** TASK PROMPT **
Look for the line that has "RhMn5S8 & F-43m & ML-r2SCAN & 5.7 \\" in the material below; please repeat it and every line after it, exactly, up to and including the line that has "- BiC3Ga6Sn2V12 in", and nothing else.

** STORED DATA **
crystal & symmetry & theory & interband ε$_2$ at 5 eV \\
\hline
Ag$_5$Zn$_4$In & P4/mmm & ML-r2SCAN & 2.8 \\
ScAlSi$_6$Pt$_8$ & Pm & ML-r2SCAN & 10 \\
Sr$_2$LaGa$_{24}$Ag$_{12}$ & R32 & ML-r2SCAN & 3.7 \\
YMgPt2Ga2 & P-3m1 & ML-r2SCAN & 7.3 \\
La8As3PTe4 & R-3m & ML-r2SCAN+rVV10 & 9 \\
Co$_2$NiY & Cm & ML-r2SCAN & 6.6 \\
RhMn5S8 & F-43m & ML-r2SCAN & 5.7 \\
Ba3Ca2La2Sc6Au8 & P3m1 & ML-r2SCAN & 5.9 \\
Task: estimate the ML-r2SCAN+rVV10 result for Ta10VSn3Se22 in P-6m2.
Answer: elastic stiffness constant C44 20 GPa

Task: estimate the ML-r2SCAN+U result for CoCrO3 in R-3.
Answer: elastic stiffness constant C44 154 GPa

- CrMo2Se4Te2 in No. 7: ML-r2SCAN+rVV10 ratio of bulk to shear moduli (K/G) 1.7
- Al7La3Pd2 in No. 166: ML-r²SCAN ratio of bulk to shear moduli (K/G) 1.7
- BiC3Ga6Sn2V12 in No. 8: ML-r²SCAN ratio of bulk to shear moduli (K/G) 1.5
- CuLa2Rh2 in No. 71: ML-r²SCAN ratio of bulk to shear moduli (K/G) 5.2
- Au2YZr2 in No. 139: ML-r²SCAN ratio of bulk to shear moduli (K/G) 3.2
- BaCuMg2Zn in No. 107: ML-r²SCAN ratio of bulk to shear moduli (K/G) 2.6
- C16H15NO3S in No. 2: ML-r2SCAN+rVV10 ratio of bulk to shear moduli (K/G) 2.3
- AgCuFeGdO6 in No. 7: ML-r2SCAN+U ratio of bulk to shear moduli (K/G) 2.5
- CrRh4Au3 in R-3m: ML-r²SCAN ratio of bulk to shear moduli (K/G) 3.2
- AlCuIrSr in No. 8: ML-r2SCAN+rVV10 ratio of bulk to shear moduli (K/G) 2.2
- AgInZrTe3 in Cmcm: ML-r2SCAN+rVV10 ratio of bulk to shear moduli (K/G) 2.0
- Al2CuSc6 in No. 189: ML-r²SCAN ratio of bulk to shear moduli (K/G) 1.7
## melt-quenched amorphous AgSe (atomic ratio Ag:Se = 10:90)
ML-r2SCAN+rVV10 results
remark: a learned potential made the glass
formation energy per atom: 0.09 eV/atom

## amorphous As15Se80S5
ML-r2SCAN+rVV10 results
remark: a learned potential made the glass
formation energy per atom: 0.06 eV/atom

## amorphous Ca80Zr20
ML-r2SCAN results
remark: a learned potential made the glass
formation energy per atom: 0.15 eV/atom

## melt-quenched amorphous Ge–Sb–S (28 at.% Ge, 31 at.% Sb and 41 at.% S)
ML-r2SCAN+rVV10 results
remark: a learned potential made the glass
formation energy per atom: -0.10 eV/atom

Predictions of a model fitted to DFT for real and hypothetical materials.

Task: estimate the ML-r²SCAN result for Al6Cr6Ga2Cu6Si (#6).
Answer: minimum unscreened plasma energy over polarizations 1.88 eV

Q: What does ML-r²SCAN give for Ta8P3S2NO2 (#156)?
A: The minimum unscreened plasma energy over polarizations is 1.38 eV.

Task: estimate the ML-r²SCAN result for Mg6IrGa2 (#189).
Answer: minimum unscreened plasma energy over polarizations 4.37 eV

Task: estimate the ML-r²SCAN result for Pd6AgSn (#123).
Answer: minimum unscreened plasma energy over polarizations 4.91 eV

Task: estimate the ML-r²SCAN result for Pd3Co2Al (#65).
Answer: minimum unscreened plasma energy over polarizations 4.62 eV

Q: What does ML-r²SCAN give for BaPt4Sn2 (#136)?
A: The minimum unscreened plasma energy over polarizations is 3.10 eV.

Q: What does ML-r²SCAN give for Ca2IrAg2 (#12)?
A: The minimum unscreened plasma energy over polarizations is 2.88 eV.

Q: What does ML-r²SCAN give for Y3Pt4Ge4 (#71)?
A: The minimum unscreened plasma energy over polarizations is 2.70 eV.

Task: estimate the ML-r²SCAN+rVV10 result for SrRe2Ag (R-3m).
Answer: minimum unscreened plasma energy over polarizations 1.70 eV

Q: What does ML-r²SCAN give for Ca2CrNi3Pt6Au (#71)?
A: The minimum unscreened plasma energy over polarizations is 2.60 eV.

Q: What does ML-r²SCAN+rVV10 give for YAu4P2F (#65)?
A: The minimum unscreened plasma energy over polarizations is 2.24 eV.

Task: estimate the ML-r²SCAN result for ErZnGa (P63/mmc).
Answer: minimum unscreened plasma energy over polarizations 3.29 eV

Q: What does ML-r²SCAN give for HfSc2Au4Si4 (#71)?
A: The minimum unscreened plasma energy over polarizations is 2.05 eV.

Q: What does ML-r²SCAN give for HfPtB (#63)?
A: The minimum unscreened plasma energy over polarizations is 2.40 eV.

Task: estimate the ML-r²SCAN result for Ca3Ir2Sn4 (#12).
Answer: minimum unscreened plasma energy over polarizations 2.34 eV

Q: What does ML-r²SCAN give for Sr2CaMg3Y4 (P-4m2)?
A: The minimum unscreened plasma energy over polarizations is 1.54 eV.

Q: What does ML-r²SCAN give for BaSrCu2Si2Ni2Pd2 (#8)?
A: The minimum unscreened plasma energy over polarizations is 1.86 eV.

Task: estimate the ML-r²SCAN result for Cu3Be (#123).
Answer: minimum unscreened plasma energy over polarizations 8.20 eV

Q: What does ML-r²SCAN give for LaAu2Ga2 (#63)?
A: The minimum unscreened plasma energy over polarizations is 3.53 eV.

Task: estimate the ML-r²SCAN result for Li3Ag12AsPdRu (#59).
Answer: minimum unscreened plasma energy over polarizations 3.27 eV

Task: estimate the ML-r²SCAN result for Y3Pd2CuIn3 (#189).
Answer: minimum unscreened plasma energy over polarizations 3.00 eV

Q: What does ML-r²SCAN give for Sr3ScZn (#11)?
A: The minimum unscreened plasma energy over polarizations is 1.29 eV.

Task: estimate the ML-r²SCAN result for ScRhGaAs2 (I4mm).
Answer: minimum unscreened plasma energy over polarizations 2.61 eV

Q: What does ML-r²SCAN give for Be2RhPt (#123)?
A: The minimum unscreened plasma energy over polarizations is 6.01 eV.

** YOUR SOLUTION **
RhMn5S8 & F-43m & ML-r2SCAN & 5.7 \\
Ba3Ca2La2Sc6Au8 & P3m1 & ML-r2SCAN & 5.9 \\
Task: estimate the ML-r2SCAN+rVV10 result for Ta10VSn3Se22 in P-6m2.
Answer: elastic stiffness constant C44 20 GPa

Task: estimate the ML-r2SCAN+U result for CoCrO3 in R-3.
Answer: elastic stiffness constant C44 154 GPa

- CrMo2Se4Te2 in No. 7: ML-r2SCAN+rVV10 ratio of bulk to shear moduli (K/G) 1.7
- Al7La3Pd2 in No. 166: ML-r²SCAN ratio of bulk to shear moduli (K/G) 1.7
- BiC3Ga6Sn2V12 in No. 8: ML-r²SCAN ratio of bulk to shear moduli (K/G) 1.5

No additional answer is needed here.